Assignment: Working from the entries that follow, retype each one without any alteration.

[Source records]
Predictions of a model fitted to DFT for known or invented materials (not calculations):

crystal & space group & theory & effective mass of holes [m₀] \\
\hline
K3P11 & I41/amd & ML-r2SCAN+rVV10 & 4 \\
Hf2ZrV6O21 & P21/m & ML-r2SCAN+U & 7 \\
LiAlPb2Cl4 & Ccce, #68 & ML-r2SCAN+rVV10 & 0.4 \\
Ni4Mn2(P2O7)F6 & P312, #149 & ML-r2SCAN+U & 13 \\
Cs4Au6S5 & P31m & ML-r²SCAN & 6 \\
RbLiF2 & C2/c, #15 & ML-r²SCAN & 12 \\
Ca3AsP & P21/c, #14 & ML-r2SCAN+rVV10 & 1.1 \\
Ga4SnTe9 & P4, #75 & ML-r2SCAN+rVV10 & 0.9 \\
C15H17NO2 & P-1, #2 & ML-r2SCAN+rVV10 & 10 \\
AuGe(PO4)2 & C2/m & ML-r²SCAN & 5 \\
BaSrAlNbO6 & F-43m, #216 & ML-r²SCAN & 1.8 \\
NiTiTeO6 & P42nm & ML-r2SCAN+U & 4 \\
Ga2Ge2O7 & P21/c, #14 & ML-r²SCAN & 4 \\
CdAlAsSe & P3m1 & ML-r²SCAN & 0.6 \\
LaAlS3 & C2/m, #12 & ML-r2SCAN+rVV10 & 0.9 \\
CdGeSiO5 & C2/c, #15 & ML-r²SCAN & 4 \\
CdAsSe2Br & C2/m, #12 & ML-r2SCAN+rVV10 & 0.9 \\
GdAgP4O12 & P21/c, #14 & ML-r²SCAN & 31 \\
RaAuScSe2S & Cmcm, #63 & ML-r²SCAN & 0.6 \\
Rb3LaO3 & Imma, #74 & ML-r²SCAN & 2.8 \\
Sr4Fe2SbAsO12 & Fm-3m, #225 & ML-r2SCAN+U & 1.3 \\
Sr2CrO5 & C2/m & ML-r²SCAN & 3.0 \\
Cr2RhMn3(PO4)6 & P1 & ML-r2SCAN+U & 7 \\
KCl5 & Cm, #8 & ML-r2SCAN+rVV10 & 2.6 \\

Task output:
Predictions of a model fitted to DFT for known or invented materials (not calculations):

crystal & space group & theory & effective mass of holes [m₀] \\
\hline
K3P11 & I41/amd & ML-r2SCAN+rVV10 & 4 \\
Hf2ZrV6O21 & P21/m & ML-r2SCAN+U & 7 \\
LiAlPb2Cl4 & Ccce, #68 & ML-r2SCAN+rVV10 & 0.4 \\
Ni4Mn2(P2O7)F6 & P312, #149 & ML-r2SCAN+U & 13 \\
Cs4Au6S5 & P31m & ML-r²SCAN & 6 \\
RbLiF2 & C2/c, #15 & ML-r²SCAN & 12 \\
Ca3AsP & P21/c, #14 & ML-r2SCAN+rVV10 & 1.1 \\
Ga4SnTe9 & P4, #75 & ML-r2SCAN+rVV10 & 0.9 \\
C15H17NO2 & P-1, #2 & ML-r2SCAN+rVV10 & 10 \\
AuGe(PO4)2 & C2/m & ML-r²SCAN & 5 \\
BaSrAlNbO6 & F-43m, #216 & ML-r²SCAN & 1.8 \\
NiTiTeO6 & P42nm & ML-r2SCAN+U & 4 \\
Ga2Ge2O7 & P21/c, #14 & ML-r²SCAN & 4 \\
CdAlAsSe & P3m1 & ML-r²SCAN & 0.6 \\
LaAlS3 & C2/m, #12 & ML-r2SCAN+rVV10 & 0.9 \\
CdGeSiO5 & C2/c, #15 & ML-r²SCAN & 4 \\
CdAsSe2Br & C2/m, #12 & ML-r2SCAN+rVV10 & 0.9 \\
GdAgP4O12 & P21/c, #14 & ML-r²SCAN & 31 \\
RaAuScSe2S & Cmcm, #63 & ML-r²SCAN & 0.6 \\
Rb3LaO3 & Imma, #74 & ML-r²SCAN & 2.8 \\
Sr4Fe2SbAsO12 & Fm-3m, #225 & ML-r2SCAN+U & 1.3 \\
Sr2CrO5 & C2/m & ML-r²SCAN & 3.0 \\
Cr2RhMn3(PO4)6 & P1 & ML-r2SCAN+U & 7 \\
KCl5 & Cm, #8 & ML-r2SCAN+rVV10 & 2.6 \\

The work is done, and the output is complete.